*DIRECTIONS FOR THIS TASK*. Give again, word for word, every line in the entries below from the line with "Te 3.461 3.569 10.739" up to and including the line with "Te 6.373 8.963 10.891", and no other line.

(Stored data entries)
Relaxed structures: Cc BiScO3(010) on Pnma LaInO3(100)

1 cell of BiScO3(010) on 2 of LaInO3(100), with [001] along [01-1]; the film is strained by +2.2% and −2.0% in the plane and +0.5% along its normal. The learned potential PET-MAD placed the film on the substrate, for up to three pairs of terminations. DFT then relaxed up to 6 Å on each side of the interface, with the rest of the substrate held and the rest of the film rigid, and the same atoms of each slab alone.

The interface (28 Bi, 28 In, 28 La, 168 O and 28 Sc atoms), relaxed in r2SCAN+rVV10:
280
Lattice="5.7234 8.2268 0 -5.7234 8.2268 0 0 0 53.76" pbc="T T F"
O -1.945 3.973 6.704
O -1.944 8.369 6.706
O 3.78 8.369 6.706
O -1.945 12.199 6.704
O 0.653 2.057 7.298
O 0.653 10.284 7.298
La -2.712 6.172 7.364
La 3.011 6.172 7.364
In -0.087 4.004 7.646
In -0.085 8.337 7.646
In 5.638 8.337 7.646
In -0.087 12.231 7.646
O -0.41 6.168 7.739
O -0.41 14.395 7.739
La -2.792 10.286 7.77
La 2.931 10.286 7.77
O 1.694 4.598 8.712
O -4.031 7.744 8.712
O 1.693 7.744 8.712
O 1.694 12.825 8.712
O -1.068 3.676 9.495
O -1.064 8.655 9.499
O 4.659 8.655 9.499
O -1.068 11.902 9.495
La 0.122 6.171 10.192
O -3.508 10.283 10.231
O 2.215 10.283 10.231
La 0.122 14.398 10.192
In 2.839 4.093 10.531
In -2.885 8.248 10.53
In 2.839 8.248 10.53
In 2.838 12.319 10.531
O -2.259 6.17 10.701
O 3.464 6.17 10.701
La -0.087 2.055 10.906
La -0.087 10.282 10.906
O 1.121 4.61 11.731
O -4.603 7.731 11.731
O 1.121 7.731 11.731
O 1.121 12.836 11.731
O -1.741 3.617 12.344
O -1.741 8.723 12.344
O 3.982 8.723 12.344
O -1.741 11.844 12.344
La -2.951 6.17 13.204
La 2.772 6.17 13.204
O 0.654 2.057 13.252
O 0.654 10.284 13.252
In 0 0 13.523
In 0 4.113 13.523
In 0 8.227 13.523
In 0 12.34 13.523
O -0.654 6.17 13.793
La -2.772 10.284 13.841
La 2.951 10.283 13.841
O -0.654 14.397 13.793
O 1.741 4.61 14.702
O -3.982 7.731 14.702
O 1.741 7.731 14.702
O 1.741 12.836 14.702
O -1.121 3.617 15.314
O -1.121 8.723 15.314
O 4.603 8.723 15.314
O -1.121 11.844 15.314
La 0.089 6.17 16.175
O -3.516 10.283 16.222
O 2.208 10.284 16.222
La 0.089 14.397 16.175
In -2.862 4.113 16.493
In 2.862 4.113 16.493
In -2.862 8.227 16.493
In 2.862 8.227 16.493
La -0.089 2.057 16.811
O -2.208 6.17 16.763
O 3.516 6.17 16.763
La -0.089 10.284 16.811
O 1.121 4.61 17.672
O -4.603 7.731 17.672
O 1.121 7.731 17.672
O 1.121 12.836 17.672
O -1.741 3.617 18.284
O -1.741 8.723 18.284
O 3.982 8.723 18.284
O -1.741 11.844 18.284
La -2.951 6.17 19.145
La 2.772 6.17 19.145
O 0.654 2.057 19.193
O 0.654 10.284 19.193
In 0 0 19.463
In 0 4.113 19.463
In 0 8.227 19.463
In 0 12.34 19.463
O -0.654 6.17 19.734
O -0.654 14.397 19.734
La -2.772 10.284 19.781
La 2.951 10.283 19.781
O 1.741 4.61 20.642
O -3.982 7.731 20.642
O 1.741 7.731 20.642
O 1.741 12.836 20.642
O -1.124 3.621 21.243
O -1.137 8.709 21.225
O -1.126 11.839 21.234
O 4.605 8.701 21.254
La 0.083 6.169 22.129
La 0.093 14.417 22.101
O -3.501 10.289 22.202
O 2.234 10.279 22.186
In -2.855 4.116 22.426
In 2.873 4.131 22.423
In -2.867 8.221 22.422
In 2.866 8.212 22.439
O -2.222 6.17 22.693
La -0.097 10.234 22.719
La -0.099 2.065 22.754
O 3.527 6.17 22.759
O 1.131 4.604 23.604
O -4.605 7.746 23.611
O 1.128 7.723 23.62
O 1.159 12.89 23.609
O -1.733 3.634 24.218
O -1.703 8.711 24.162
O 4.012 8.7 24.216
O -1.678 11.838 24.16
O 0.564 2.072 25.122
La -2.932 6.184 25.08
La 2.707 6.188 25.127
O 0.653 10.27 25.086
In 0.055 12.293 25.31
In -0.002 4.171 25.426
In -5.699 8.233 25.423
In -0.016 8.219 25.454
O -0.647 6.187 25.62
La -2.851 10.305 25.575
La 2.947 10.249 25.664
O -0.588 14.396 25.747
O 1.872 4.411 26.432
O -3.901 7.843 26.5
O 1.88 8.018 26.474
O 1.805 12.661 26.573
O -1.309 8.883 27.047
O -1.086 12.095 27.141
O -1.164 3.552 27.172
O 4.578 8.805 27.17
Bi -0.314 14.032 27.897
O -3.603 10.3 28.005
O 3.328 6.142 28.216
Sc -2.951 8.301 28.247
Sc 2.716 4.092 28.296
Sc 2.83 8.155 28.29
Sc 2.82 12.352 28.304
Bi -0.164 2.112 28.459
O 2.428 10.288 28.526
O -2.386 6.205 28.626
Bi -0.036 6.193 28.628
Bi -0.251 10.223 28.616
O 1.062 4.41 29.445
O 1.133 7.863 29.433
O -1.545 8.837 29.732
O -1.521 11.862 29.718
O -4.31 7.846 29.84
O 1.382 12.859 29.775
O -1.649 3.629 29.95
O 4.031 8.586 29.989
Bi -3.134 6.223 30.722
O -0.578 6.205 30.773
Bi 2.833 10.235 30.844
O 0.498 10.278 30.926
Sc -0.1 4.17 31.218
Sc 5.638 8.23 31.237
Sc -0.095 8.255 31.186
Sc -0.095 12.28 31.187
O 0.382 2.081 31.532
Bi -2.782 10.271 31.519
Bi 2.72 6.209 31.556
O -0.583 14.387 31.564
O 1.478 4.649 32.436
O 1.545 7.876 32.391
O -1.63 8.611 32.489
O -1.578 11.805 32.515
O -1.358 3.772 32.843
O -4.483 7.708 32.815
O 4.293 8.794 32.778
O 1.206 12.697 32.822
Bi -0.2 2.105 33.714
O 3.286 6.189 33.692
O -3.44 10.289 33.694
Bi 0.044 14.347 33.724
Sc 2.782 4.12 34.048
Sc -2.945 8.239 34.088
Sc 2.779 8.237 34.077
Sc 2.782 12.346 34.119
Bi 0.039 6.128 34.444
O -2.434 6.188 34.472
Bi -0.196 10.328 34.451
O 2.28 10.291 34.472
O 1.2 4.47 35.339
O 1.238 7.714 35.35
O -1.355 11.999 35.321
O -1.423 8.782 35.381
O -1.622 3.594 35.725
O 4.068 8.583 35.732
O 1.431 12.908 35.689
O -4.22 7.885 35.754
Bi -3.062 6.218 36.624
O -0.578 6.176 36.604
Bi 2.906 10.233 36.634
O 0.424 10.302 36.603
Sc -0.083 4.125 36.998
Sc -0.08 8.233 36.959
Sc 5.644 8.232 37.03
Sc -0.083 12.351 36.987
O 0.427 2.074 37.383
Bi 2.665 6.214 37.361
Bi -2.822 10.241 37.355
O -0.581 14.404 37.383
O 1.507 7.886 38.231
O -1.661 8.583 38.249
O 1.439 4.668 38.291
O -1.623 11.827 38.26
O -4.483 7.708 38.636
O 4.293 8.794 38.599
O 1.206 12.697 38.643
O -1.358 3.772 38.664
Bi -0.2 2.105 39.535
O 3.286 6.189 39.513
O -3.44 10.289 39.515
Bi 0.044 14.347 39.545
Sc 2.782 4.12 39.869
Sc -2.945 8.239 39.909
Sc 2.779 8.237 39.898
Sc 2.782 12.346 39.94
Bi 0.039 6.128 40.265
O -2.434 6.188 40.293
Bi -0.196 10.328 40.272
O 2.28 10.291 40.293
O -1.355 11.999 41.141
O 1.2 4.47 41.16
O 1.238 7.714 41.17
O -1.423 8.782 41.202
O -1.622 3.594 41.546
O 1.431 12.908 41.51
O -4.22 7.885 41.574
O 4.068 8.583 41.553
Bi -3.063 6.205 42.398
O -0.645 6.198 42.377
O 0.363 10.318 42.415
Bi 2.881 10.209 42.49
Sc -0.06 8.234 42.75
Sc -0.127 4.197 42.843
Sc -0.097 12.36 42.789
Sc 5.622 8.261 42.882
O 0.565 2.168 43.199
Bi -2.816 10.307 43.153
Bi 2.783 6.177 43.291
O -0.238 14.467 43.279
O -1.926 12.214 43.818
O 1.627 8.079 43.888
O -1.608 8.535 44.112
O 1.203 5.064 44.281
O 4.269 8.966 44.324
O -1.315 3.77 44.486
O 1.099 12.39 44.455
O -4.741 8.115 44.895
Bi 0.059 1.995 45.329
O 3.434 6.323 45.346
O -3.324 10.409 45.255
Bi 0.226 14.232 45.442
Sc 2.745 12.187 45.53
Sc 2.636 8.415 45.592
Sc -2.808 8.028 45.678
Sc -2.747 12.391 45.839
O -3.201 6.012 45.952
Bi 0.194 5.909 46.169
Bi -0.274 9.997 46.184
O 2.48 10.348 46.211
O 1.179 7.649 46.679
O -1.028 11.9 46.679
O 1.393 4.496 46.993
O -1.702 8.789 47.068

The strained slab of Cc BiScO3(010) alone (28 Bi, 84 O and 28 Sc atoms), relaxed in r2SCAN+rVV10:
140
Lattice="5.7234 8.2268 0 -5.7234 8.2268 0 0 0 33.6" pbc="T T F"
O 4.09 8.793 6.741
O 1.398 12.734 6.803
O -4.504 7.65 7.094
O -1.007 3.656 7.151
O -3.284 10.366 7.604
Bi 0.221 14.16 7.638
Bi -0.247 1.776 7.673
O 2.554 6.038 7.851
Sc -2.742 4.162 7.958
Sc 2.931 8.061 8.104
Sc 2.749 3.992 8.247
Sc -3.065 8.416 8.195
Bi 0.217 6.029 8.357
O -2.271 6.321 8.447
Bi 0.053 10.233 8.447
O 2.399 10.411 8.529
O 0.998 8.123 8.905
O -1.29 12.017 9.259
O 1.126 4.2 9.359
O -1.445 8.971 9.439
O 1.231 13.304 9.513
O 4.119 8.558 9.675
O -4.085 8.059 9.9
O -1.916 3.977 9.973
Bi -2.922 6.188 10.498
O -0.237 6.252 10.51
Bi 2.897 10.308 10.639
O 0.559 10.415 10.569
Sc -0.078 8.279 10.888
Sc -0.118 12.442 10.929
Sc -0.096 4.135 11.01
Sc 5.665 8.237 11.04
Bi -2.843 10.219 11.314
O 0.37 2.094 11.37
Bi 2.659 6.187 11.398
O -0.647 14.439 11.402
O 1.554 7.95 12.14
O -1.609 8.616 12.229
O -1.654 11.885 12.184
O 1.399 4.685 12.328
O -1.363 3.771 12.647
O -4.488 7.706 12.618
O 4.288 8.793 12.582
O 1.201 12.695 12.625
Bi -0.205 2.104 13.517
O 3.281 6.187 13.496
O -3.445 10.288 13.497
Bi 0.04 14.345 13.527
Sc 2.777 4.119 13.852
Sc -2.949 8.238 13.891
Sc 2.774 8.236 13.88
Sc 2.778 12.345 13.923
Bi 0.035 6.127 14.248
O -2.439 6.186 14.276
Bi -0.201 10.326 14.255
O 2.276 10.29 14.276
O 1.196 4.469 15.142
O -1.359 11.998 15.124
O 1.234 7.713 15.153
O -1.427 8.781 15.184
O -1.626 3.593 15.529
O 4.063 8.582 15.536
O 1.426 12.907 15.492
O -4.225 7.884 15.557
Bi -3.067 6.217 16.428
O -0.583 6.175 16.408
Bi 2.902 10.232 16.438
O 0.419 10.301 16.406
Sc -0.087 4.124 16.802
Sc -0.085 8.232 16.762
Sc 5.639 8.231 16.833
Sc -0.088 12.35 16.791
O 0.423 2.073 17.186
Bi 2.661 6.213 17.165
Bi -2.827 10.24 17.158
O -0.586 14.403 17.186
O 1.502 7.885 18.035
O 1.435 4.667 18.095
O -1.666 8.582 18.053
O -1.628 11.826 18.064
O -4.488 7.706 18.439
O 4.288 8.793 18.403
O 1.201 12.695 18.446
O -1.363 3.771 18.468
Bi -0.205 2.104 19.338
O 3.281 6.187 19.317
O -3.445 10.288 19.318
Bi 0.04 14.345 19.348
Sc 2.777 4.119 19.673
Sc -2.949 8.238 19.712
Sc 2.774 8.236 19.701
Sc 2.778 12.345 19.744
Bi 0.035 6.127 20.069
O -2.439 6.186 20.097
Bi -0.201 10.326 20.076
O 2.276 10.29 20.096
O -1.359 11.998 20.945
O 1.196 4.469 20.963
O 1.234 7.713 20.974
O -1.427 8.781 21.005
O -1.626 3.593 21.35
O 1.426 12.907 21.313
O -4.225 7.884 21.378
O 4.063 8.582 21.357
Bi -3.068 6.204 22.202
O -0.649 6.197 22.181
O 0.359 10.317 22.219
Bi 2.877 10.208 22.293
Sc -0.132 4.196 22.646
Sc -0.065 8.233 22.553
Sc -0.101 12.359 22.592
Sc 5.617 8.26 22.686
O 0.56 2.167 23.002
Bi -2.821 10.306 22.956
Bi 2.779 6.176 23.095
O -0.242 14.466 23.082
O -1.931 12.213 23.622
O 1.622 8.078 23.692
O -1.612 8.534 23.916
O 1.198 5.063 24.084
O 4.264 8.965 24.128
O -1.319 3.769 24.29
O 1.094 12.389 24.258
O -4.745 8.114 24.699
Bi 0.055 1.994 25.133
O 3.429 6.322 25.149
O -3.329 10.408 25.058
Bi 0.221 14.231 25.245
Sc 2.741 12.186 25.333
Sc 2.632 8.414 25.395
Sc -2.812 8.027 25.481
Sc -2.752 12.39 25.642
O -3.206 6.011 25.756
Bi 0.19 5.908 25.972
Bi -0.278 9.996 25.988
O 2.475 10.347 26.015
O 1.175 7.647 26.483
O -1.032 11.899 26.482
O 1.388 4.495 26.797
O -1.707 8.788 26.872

--

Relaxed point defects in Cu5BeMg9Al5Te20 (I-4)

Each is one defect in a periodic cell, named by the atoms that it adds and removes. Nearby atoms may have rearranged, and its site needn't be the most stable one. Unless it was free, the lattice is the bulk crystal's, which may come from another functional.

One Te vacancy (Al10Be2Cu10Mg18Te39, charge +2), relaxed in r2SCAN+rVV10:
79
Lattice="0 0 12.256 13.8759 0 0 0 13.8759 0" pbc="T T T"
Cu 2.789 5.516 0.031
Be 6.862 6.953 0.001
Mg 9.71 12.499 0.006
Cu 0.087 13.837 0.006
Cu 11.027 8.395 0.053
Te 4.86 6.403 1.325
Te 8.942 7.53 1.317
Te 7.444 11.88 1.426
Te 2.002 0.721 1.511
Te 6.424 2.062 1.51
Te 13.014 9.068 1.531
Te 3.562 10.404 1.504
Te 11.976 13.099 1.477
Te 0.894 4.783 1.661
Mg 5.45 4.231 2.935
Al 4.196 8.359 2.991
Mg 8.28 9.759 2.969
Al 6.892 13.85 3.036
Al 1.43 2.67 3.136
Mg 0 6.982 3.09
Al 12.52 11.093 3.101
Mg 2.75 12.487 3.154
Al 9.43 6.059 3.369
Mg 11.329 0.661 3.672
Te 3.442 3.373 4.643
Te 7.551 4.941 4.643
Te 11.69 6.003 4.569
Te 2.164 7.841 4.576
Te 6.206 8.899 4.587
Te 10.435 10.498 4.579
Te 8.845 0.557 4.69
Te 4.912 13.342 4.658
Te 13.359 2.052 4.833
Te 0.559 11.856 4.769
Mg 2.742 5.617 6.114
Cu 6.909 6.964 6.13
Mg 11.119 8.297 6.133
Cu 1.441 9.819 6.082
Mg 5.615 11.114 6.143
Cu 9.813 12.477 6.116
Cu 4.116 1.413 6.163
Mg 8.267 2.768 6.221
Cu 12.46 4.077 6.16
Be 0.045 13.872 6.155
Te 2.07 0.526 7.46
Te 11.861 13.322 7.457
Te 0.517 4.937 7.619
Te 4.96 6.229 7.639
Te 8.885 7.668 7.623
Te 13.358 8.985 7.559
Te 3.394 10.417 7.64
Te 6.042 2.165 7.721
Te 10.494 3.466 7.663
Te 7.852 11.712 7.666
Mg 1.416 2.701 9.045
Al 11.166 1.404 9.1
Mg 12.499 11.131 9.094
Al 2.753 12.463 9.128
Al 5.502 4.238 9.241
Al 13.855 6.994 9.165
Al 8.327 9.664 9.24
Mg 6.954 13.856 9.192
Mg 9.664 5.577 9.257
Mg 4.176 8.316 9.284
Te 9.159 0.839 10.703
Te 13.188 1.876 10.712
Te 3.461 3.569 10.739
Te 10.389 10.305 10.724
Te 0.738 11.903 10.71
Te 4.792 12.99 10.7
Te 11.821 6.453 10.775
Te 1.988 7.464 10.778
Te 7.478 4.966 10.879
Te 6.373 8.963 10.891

* * *

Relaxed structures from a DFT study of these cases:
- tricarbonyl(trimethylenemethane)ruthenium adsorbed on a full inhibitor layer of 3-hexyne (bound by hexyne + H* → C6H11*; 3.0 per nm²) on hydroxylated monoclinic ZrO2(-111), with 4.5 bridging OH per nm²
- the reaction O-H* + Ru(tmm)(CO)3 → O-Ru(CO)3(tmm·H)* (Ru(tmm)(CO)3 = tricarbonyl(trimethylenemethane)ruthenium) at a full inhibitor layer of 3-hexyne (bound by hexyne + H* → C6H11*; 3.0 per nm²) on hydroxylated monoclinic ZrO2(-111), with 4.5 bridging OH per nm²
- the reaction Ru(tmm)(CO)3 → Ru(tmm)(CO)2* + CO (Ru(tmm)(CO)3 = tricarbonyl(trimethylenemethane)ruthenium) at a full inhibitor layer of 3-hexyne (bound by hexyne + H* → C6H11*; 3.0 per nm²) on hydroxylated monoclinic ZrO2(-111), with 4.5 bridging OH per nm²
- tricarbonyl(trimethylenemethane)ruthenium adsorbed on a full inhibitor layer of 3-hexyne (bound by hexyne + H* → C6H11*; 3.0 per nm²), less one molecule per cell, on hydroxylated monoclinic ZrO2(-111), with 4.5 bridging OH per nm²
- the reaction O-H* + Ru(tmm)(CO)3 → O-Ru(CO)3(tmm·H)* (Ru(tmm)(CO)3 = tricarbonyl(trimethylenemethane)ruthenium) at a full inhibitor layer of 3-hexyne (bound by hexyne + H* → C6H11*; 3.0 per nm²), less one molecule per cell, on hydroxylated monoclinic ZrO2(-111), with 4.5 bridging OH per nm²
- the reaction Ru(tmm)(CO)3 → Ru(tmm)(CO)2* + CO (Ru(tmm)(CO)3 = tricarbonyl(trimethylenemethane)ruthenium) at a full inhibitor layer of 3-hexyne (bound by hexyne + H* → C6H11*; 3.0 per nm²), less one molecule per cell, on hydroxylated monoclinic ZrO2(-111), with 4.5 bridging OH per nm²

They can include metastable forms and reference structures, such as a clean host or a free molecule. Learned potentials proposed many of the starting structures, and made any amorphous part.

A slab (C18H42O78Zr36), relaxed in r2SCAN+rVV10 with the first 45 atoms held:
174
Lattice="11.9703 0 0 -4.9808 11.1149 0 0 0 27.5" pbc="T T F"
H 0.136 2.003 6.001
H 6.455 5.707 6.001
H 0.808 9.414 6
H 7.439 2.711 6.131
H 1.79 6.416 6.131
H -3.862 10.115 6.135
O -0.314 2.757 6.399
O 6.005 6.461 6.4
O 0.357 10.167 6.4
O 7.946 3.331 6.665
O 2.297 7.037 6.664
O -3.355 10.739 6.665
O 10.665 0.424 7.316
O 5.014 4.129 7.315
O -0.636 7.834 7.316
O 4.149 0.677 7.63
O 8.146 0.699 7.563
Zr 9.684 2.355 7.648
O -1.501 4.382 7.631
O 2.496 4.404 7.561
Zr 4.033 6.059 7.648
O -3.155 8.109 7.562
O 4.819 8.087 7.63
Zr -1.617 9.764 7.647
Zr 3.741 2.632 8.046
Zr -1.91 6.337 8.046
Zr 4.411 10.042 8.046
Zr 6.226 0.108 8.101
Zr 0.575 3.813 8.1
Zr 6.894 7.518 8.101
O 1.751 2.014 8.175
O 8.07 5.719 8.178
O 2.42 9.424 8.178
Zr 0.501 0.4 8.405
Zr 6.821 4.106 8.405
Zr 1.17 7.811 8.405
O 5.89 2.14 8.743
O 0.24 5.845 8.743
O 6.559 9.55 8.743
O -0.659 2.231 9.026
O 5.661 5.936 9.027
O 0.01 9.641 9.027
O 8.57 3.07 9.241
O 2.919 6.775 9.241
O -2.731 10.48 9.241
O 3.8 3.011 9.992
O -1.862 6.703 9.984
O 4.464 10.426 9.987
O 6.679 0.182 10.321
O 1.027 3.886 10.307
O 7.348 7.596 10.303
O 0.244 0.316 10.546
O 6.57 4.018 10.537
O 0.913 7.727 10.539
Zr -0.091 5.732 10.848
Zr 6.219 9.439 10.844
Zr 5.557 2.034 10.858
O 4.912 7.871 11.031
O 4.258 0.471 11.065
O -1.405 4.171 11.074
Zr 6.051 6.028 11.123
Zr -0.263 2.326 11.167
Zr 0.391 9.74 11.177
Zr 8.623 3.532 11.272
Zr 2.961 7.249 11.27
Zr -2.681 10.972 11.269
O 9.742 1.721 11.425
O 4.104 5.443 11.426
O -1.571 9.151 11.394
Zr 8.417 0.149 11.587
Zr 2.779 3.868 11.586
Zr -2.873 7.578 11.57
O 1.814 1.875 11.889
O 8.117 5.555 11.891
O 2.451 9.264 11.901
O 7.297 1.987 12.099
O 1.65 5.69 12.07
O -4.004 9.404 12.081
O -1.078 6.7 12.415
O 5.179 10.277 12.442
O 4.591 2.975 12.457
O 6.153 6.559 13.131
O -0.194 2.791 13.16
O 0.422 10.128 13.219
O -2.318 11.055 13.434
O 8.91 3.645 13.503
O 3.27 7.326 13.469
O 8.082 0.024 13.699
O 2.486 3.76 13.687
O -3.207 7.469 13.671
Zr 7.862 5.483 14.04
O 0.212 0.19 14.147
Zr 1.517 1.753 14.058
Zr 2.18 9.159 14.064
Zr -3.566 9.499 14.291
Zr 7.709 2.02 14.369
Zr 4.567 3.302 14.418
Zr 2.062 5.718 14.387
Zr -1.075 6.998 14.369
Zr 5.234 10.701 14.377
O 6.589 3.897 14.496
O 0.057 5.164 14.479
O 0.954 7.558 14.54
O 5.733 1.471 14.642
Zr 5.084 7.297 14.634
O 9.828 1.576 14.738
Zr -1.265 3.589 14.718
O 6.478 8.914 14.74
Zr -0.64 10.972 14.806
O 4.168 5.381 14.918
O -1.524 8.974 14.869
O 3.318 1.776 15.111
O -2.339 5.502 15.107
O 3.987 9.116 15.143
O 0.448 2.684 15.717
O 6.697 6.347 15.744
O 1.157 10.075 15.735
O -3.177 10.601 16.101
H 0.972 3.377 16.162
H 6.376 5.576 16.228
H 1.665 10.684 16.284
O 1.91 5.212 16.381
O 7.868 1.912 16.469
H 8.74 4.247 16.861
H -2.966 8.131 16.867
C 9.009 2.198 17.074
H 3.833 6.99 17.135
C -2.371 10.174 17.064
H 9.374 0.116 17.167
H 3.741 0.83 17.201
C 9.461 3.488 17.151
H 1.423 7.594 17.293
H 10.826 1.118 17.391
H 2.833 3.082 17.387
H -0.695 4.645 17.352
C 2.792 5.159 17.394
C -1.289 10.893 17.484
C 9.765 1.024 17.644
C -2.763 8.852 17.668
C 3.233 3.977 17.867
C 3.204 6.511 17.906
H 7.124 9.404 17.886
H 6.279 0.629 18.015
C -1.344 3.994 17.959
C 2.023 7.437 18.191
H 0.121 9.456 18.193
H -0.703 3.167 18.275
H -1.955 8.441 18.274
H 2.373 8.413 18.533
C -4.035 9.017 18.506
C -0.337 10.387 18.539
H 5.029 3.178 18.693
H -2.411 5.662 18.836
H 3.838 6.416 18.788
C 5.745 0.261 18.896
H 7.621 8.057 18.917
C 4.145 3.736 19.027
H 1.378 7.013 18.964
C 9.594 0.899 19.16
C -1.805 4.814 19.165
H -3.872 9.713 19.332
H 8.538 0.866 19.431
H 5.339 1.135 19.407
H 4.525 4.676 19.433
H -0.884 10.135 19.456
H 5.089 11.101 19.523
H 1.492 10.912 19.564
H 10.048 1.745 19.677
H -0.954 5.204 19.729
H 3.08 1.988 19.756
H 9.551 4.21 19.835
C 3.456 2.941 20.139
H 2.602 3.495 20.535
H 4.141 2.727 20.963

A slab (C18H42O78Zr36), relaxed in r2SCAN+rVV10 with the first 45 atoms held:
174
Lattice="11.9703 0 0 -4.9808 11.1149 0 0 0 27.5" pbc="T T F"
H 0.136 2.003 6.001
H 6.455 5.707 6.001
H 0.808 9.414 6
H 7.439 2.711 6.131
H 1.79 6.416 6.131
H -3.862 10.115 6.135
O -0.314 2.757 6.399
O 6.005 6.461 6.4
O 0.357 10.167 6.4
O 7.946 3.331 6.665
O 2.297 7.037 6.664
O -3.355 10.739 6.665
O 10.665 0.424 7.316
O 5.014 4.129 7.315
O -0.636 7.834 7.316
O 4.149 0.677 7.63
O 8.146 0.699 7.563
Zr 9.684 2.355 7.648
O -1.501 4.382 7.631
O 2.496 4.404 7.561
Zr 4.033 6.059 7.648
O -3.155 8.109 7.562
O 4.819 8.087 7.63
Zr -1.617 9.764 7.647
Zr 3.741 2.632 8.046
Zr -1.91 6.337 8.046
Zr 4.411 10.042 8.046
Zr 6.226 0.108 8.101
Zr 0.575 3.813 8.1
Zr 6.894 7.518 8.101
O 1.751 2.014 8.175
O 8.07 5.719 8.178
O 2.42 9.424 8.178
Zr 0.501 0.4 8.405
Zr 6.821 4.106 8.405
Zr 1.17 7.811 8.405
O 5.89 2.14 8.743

*RESPONSE*.
Te 3.461 3.569 10.739
Te 10.389 10.305 10.724
Te 0.738 11.903 10.71
Te 4.792 12.99 10.7
Te 11.821 6.453 10.775
Te 1.988 7.464 10.778
Te 7.478 4.966 10.879
Te 6.373 8.963 10.891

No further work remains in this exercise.